#### YOUR OBJECTIVE:
In the entries below, find the line with "amorphous 2:1:3 indium-gallium-zinc" and the line with "amorphous SiO2 with"; give again those lines and every line between them, exactly.

─── DATASET

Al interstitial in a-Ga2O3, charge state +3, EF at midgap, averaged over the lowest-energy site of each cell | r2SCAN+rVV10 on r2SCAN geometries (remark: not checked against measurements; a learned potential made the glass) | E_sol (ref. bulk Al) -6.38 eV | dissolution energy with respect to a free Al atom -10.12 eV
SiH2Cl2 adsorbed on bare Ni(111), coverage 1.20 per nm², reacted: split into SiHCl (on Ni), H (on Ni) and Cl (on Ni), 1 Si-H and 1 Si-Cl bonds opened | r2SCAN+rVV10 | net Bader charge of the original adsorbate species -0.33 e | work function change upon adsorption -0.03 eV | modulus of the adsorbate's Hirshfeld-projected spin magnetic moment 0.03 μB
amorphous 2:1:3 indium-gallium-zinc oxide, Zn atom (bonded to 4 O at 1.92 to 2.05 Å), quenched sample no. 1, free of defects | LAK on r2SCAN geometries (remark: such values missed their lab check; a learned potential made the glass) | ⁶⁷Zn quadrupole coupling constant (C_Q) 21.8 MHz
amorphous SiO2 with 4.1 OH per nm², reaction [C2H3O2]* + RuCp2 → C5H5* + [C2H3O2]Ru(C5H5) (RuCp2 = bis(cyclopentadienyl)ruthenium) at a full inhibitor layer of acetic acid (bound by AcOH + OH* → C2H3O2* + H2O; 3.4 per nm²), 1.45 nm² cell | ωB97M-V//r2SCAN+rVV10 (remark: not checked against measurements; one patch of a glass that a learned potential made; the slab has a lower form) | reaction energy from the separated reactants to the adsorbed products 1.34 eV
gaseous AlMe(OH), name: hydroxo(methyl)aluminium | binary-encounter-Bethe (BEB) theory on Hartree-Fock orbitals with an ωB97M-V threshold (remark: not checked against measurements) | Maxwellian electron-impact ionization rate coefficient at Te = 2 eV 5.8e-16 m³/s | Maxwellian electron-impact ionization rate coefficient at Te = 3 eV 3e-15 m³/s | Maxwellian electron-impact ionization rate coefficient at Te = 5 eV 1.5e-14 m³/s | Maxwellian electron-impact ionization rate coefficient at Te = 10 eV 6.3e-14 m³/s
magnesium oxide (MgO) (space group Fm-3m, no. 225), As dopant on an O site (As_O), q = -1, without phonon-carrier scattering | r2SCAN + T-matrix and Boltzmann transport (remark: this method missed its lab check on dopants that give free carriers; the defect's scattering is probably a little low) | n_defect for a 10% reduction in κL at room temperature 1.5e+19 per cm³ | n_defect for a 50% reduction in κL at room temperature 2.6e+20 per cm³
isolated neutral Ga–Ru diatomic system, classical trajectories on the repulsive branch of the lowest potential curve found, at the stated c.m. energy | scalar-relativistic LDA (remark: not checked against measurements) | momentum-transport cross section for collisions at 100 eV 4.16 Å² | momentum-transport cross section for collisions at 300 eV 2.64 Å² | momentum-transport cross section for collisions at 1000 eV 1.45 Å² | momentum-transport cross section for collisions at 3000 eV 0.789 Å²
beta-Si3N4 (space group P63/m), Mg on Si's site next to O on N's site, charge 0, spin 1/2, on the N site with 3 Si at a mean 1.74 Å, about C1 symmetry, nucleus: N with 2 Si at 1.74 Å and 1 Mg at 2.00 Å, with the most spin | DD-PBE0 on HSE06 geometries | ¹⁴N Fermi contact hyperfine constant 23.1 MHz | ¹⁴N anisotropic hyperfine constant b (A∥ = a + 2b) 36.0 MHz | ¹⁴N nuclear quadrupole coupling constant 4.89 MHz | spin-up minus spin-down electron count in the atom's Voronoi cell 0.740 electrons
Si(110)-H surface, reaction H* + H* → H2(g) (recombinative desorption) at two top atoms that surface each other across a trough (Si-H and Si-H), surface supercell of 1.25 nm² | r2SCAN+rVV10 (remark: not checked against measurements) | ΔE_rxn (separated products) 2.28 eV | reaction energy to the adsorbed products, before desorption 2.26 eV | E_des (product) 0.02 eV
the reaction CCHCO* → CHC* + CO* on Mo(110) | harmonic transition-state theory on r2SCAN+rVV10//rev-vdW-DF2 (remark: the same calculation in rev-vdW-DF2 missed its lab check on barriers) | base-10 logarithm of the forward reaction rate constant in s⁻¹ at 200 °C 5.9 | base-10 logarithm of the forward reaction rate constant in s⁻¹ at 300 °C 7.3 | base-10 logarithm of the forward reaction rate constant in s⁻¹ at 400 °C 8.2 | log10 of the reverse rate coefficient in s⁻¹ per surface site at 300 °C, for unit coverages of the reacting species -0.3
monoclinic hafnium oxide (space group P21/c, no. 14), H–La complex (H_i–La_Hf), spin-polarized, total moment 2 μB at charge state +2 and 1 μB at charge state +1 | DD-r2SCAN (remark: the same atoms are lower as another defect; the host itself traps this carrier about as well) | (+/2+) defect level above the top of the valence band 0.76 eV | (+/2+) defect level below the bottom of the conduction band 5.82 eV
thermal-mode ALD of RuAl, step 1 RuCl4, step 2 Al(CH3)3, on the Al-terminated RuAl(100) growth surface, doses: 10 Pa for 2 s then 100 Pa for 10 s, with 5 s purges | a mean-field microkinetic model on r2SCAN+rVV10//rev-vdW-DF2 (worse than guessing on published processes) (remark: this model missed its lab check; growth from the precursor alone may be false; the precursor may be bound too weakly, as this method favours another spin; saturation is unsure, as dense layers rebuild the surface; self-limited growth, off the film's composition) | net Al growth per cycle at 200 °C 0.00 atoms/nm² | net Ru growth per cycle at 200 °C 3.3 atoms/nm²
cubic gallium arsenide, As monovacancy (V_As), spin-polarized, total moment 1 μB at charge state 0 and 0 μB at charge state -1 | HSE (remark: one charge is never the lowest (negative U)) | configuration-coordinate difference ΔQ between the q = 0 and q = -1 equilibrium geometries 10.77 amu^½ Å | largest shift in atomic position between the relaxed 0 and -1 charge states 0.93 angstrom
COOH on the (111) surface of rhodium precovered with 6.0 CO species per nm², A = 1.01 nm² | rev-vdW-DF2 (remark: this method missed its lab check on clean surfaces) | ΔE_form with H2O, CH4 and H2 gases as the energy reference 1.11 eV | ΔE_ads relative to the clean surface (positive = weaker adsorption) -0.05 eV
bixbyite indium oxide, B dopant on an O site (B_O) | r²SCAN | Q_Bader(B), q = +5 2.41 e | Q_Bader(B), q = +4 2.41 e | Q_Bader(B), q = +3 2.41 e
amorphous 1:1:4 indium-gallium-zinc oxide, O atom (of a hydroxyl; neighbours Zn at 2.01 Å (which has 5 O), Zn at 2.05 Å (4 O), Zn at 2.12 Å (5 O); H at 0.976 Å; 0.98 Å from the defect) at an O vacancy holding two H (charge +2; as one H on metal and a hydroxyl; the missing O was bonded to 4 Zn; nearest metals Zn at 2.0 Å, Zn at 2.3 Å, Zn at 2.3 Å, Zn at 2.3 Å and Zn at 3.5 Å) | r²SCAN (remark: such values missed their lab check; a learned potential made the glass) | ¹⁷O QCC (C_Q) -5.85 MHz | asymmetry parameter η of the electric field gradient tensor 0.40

──────

#### ANSWER SPACE:
amorphous 2:1:3 indium-gallium-zinc oxide, Zn atom (bonded to 4 O at 1.92 to 2.05 Å), quenched sample no. 1, free of defects | LAK on r2SCAN geometries (remark: such values missed their lab check; a learned potential made the glass) | ⁶⁷Zn quadrupole coupling constant (C_Q) 21.8 MHz
amorphous SiO2 with 4.1 OH per nm², reaction [C2H3O2]* + RuCp2 → C5H5* + [C2H3O2]Ru(C5H5) (RuCp2 = bis(cyclopentadienyl)ruthenium) at a full inhibitor layer of acetic acid (bound by AcOH + OH* → C2H3O2* + H2O; 3.4 per nm²), 1.45 nm² cell | ωB97M-V//r2SCAN+rVV10 (remark: not checked against measurements; one patch of a glass that a learned potential made; the slab has a lower form) | reaction energy from the separated reactants to the adsorbed products 1.34 eV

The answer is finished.